◆ WHAT IS NEEDED:
Every line from the first in the listing below to the line containing "DFT-HSE06 predicts that" is to be repeated exactly, and no line past it.

◆ LISTED ENTRIES:

Calculated properties

rVV10 gives a neutral tellurium vacancy in Li$_{3}$HTeO$_{4}$ [P2$_{1}$/m, #11] (36-atom supercell) a net μ$_{spin}$ per cell of 2 Bohr magnetons and a maximum local spin moment of 0.775 Bohr magnetons.
GFN1-xTB (tight binding) gives Ga$_{4}$AlP$_{3}$As$_{2}$ [F222, #22] a V/N of 22.7 Å3/atom.
DFT-HSE06 predicts that BaZnSn$_{2}$ [Cmcm, #63] has a D(E) averaged from about 0.2 eV below to about 0.2 eV above E$_{F}$ of 0.244 states/eV per atom.
OFR2 gives lead on the indium site in HfPdIn [P31m, #157] (1/9 substitution) (remark: doubtful: it includes the strain energy of another functional's geometry) a substitution energy E$_{sub}$ of 0.69 eV.
PBEsol+DMFT predicts that magnesium on the silicon site in copper metasilicate [Pmma, #51] (1/8 substitution) (remark: not the ground state) has a maximum long-time d-shell magnetic moment in the paramagnetic phase of 0.900 Bohr magnetons and a max. instantaneous d moment of 0.959 Bohr magnetons.
SevenNet-0 (machine-learned potential) predicts that Rb$_{2}$KAs [P6$_{3}$/mmc, #194] has a frequency of the lowest Γ-point optical mode (negative values denote imaginary frequencies) of 42.26 1/cm.
r²SCAN+D3(BJ) predicts that a neutral nitrogen vacancy (next to 3 Sc and 1 Sn) in Sc$_{2}$ZnSnN$_{4}$ [Pm, #6] (32-atom supercell) has a net μ$_{spin}$ per cell of 1 Bohr magnetons and a maximum local spin moment of 0.069 Bohr magnetons.
r²SCAN50 gives corundum-type indium(III) oxide [R$\bar{3}$c, #167] a calculated width of the largest electronic gap close to E$_{F}$ of 6.073 eV and a calculated E$_{LUMO}$ − E$_{HOMO}$ of 6.073 eV. Experiment gives it a band gap of 3.0 eV (corundum type, approximate).
DFT (LDA) gives niobium on the silicon site in Heusler MnFe$_{2}$Si (1/8 substitution) a D(E) averaged from about 0.4 eV below to about 0.4 eV above E$_{F}$ of 0.959 states/eV per atom, a spin polarization around the Fermi energy of 72.19 %, a net μ$_{spin}$ per cell of 24.55 Bohr magnetons and a maximum local spin moment of 2.284 Bohr magnetons.
MS-PBEl predicts that the (10-10) surface of LiTl2TiCl6 [P-3m1] (5.9 Å film) has an E$_{vac}$ − E$_{CBM}$ of 3.51 eV.
MACE-MPA-0 (machine-learned potential) gives La4FeCo3Sn4N4 [I-42m] a bulk modulus K of 96 GPa.
HSE12s+SOC gives a (100)-oriented Tl$_{4}$InBr$_{5}$ surface [I4/m, #87] (20.7 Å slab) an E$_{vac}$ − E$_{CBM}$ of 3.03 eV.
DFT-PBEsol gives PbAl$_{2}$ZrO$_{6}$ [P$\bar{3}$m1, #164] a bulk modulus K of 162 GPa.
AM05 gives a neutral cobalt vacancy in CoPdSi$_{4}$ [R$\bar{3}$m, #166] (24-atom supercell) a D(E) averaged from about 0.4 eV below to about 0.4 eV above E$_{F}$ of 0.262 states/eV per atom.
vdW-DF2 predicts that the (11-20) surface of CoAuAgSn2 [P3m1] (8.7 Å film) has a net magnetic moment μ of 0.05 Bohr magnetons per atom.
GAM predicts that a 2D form of Hf$_{2}$S$_{3}$Se [Pm, #6] (3 ML) has an electron band mass of 0.45 m0.
DFT-r2SCAN gives a neutral copper antisite on the bismuth site in CuBiSF$_{2}$ [Cmcm, #63] (30-atom supercell) an avg. 1NN radial relaxation around the defect (+ outward, − inward) of -0.052 angstrom and a displacement d$_{max}$ of the most displaced host atom of 0.841 angstrom.
HISS gives a (100)-oriented CaTiN$_{2}$ surface [Pmmn, #59] (7.2 Å slab) a calculated E$_{gap}$ of 3.02 eV.
DFT-HSE06 gives a (110)-oriented CsSnS$_{3}$ surface [P$\bar{1}$, #2] (10.8 Å slab) a calculated E$_{gap}$ of 3.06 eV. Experimentally, bulk CsSnS3 (triclinic, P-1) has a band gap of 2.44 eV.
BEEF-vdW predicts that In substituting for Nb in Ta2NbMoSe8 [P-6m2] (1 in 4) (remark: doubtful: the cells may differ in a second way, such as a distortion that only some of them made, so their differences needn't come from the stated change) has a D(E) averaged from about 0.4 eV below to about 0.4 eV above E$_{F}$ of 0.485 states/eV per atom.
rev-vdW-DF2 predicts that zinc on the iron site in Co$_{2}$FeSi [Fm$\bar{3}$m, #225] (1/8 substitution) has a D(E) averaged from about 0.4 eV below to about 0.4 eV above E$_{F}$ of 1.037 states/eV per atom, a spin polarization around the Fermi energy of -62.70 %, a net μ$_{spin}$ per cell of 38.34 Bohr magnetons and a maximum local spin moment of 2.690 Bohr magnetons.
DFT-r2SCAN predicts that a (11$\bar{2}$0)-oriented VCo$_{2}$Si$_{3}$ surface [R3m, #160] (3.7 Å slab) has an electron work function of 4.62 eV.
DFT-HSE06 gives TiTaZnC [R3m, #160] a calculated E$_{gap}$ of 0.00 eV.
DFT-HSE06 gives a (110)-oriented Sr$_{2}$PtH$_{6}$ surface [Cmce, #64] (7.7 Å slab) an E$_{vac}$ − E$_{CBM}$ of 1.55 eV.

◆ ANSWER AREA:
Calculated properties

rVV10 gives a neutral tellurium vacancy in Li$_{3}$HTeO$_{4}$ [P2$_{1}$/m, #11] (36-atom supercell) a net μ$_{spin}$ per cell of 2 Bohr magnetons and a maximum local spin moment of 0.775 Bohr magnetons.
GFN1-xTB (tight binding) gives Ga$_{4}$AlP$_{3}$As$_{2}$ [F222, #22] a V/N of 22.7 Å3/atom.
DFT-HSE06 predicts that BaZnSn$_{2}$ [Cmcm, #63] has a D(E) averaged from about 0.2 eV below to about 0.2 eV above E$_{F}$ of 0.244 states/eV per atom.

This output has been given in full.